Your instructions
Every line below that contains "PBEsol" is to be copied.

___ Listed entries

{"compound": "NaHClBr", "space_group": "Cm", "system": "(010) facet, 8.8 Å film", "method": "PET-OMAD-S (machine-learned potential)", "surface formation energy [J/m²]": 0.12}
{"compound": "TiTaMo₂", "space_group": "Cmcm", "system": "(001) facet, 6.7 Å film", "method": "HSE12", "remark": "doubtful: it includes the strain energy of another functional's geometry", "surface formation energy [J/m²]": 2.64}
{"compound": "Ti₄CuBi₂", "space_group": "I4/mcm", "system": "(101) facet, 10.9 Å film", "method": "HSE06", "remark": "doubtful: it includes the strain energy of another functional's geometry", "surface formation energy [J/m²]": 1.40}
{"compound": "Hf3ZrBi2As2", "space_group": "P3m1", "system": "(11-20) surface, 7.8 Å film", "method": "r2SCAN", "surface formation energy [J/m²]": 1.35}
{"compound": "CoPd₂", "space_group": "C2/m", "system": "(001) facet, 11.9 Å film", "method": "MEAM (force field)", "surface formation energy [J/m²]": 1.67}
{"compound": "Ba₂NiZn", "space_group": "R3m", "system": "(112̄0) facet, 8.7 Å film", "method": "r²SCAN+rVV10", "surface formation energy [J/m²]": 0.59}
{"compound": "La₃ZnIn₂", "space_group": "P3̄m1", "system": "(112̄0) facet, 8.1 Å film", "method": "HSE06", "remark": "doubtful: it includes the strain energy of another functional's geometry", "surface formation energy [J/m²]": 0.85}
{"compound": "Na₂TlNbO₄", "space_group": "I4̄2m", "system": "(100) facet, 5.9 Å film", "method": "PBEsol", "surface formation energy [J/m²]": 0.45}
{"compound": "Ti₂GaC", "space_group": "R3̄m", "system": "(112̄0) facet, 4.6 Å film", "method": "MS1", "remark": "doubtful: it includes the strain energy of another functional's geometry", "surface formation energy [J/m²]": 2.54}
{"compound": "CdZn₂Te₃", "space_group": "Cmc2₁", "system": "(100) facet, 19.7 Å film", "method": "PBEsol", "surface formation energy [J/m²]": 0.28}
{"compound": "PtCu₂", "space_group": "P3̄m1", "system": "(101̄0) facet, 6.9 Å film", "method": "PBEsol", "surface formation energy [J/m²]": 2.02}
{"compound": "Y₄Au₃Zn", "space_group": "P4/mmm", "system": "(110) facet, 5.0 Å film", "method": "HSE06", "remark": "doubtful: it includes the strain energy of another functional's geometry", "surface formation energy [J/m²]": 1.10}
{"compound": "MgAg₂SiSSe₃", "space_group": "Cm", "system": "(010) facet, 4.1 Å film", "method": "PBEsol", "surface formation energy [J/m²]": 0.39}
{"compound": "MnNi₂Zn", "space_group": "I4/mmm", "system": "(100) facet, 5.6 Å film", "method": "PET-OMat-S (machine-learned potential)", "surface formation energy [J/m²]": 1.89}
{"compound": "In2AlAs3", "space_group": "P-3m1", "system": "(10-10) surface, 10.2 Å film", "method": "HSE06", "remark": "doubtful: it includes the strain energy of another functional's geometry", "surface formation energy [J/m²]": 0.49}
{"compound": "Mn₂RuSn", "space_group": "F4̄3m", "system": "(110) facet, 4.3 Å film", "method": "PBEsol", "surface formation energy [J/m²]": 1.83}
{"compound": "Ti₂TaRu₃", "space_group": "Cmmm", "system": "(010) facet, 13.0 Å film", "method": "r2SCAN", "surface formation energy [J/m²]": 2.49}
{"compound": "Sc6SiSe5", "space_group": "C2/m", "system": "(010) surface, 11.5 Å film", "method": "r2SCAN", "surface formation energy [J/m²]": 0.89}
{"compound": "K₂PdS₂", "space_group": "Immm", "system": "(100) facet, 10.8 Å film", "method": "SCAN+rVV10", "remark": "doubtful: it includes the strain energy of another functional's geometry", "surface formation energy [J/m²]": 1.04}
{"compound": "LaPdGe₂", "space_group": "Cmcm", "system": "(001) facet, 6.6 Å film", "method": "HSE06", "remark": "doubtful: it includes the strain energy of another functional's geometry", "surface formation energy [J/m²]": 1.09}
{"compound": "Ca₂Mg₃Ir", "space_group": "P6₃/mmc", "system": "(101̄0) facet, 15.3 Å film", "method": "r²SCAN+D3(BJ)", "surface formation energy [J/m²]": 0.89}
{"compound": "Nb₃In", "space_group": "P4/mmm", "system": "(110) facet, 12.0 Å film", "method": "MACE-MPA-0 (machine-learned potential)", "surface formation energy [J/m²]": 1.59}
{"compound": "Ru3CoNi2", "space_group": "Cm", "system": "(010) surface, 3.9 Å film", "method": "PBEsol", "surface formation energy [J/m²]": 3.06}
{"compound": "GeTe2", "space_group": "C2/c", "system": "(001) surface, 20.1 Å film", "method": "MS-B86bl", "remark": "doubtful: it includes the strain energy of another functional's geometry", "surface formation energy [J/m²]": 0.31}
{"compound": "anti-K2NiF4-type K₄OBr₂", "system": "(100) facet, 12.8 Å film", "method": "r2SCAN", "surface formation energy [J/m²]": 0.21}
{"compound": "MgZnO₂", "space_group": "P4̄m2", "system": "(100) facet, 4.9 Å film", "method": "r2SCAN", "surface formation energy [J/m²]": 1.37}
{"compound": "TiCo₈", "space_group": "I4/mmm", "system": "(101) facet, 9.5 Å film", "method": "MEAM (force field)", "surface formation energy [J/m²]": 2.29}
{"compound": "TaPtCuZn", "space_group": "F4̄3m", "system": "(110) facet, 17.4 Å film", "method": "OFR2", "remark": "doubtful: it includes the strain energy of another functional's geometry", "surface formation energy [J/m²]": 2.02}
{"compound": "MgCu6Zn6", "space_group": "P6/mmm", "system": "(10-11) surface, 7.6 Å film", "method": "r2SCAN", "surface formation energy [J/m²]": 1.38}
{"compound": "Na2HgSe2", "space_group": "I4/mmm", "system": "(100) surface, 10.6 Å film", "method": "HSE06", "surface formation energy [J/m²]": 0.34}
{"compound": "URu₂Si₂", "space_group": "I4/mmm", "system": "(100) facet, 8.2 Å film", "method": "PBEsol", "remark": "not the ground state", "surface formation energy [J/m²]": 2.46}
{"compound": "LiHTe", "space_group": "Pmc2₁", "system": "(110) facet, 7.4 Å film", "method": "PBEsol+D3(BJ)", "remark": "doubtful: it includes the strain energy of another functional's geometry", "surface formation energy [J/m²]": 0.30}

______

Answer box
{"compound": "Na₂TlNbO₄", "space_group": "I4̄2m", "system": "(100) facet, 5.9 Å film", "method": "PBEsol", "surface formation energy [J/m²]": 0.45}
{"compound": "CdZn₂Te₃", "space_group": "Cmc2₁", "system": "(100) facet, 19.7 Å film", "method": "PBEsol", "surface formation energy [J/m²]": 0.28}
{"compound": "PtCu₂", "space_group": "P3̄m1", "system": "(101̄0) facet, 6.9 Å film", "method": "PBEsol", "surface formation energy [J/m²]": 2.02}
{"compound": "MgAg₂SiSSe₃", "space_group": "Cm", "system": "(010) facet, 4.1 Å film", "method": "PBEsol", "surface formation energy [J/m²]": 0.39}
{"compound": "Mn₂RuSn", "space_group": "F4̄3m", "system": "(110) facet, 4.3 Å film", "method": "PBEsol", "surface formation energy [J/m²]": 1.83}
{"compound": "Ru3CoNi2", "space_group": "Cm", "system": "(010) surface, 3.9 Å film", "method": "PBEsol", "surface formation energy [J/m²]": 3.06}
{"compound": "URu₂Si₂", "space_group": "I4/mmm", "system": "(100) facet, 8.2 Å film", "method": "PBEsol", "remark": "not the ground state", "surface formation energy [J/m²]": 2.46}
{"compound": "LiHTe", "space_group": "Pmc2₁", "system": "(110) facet, 7.4 Å film", "method": "PBEsol+D3(BJ)", "remark": "doubtful: it includes the strain energy of another functional's geometry", "surface formation energy [J/m²]": 0.30}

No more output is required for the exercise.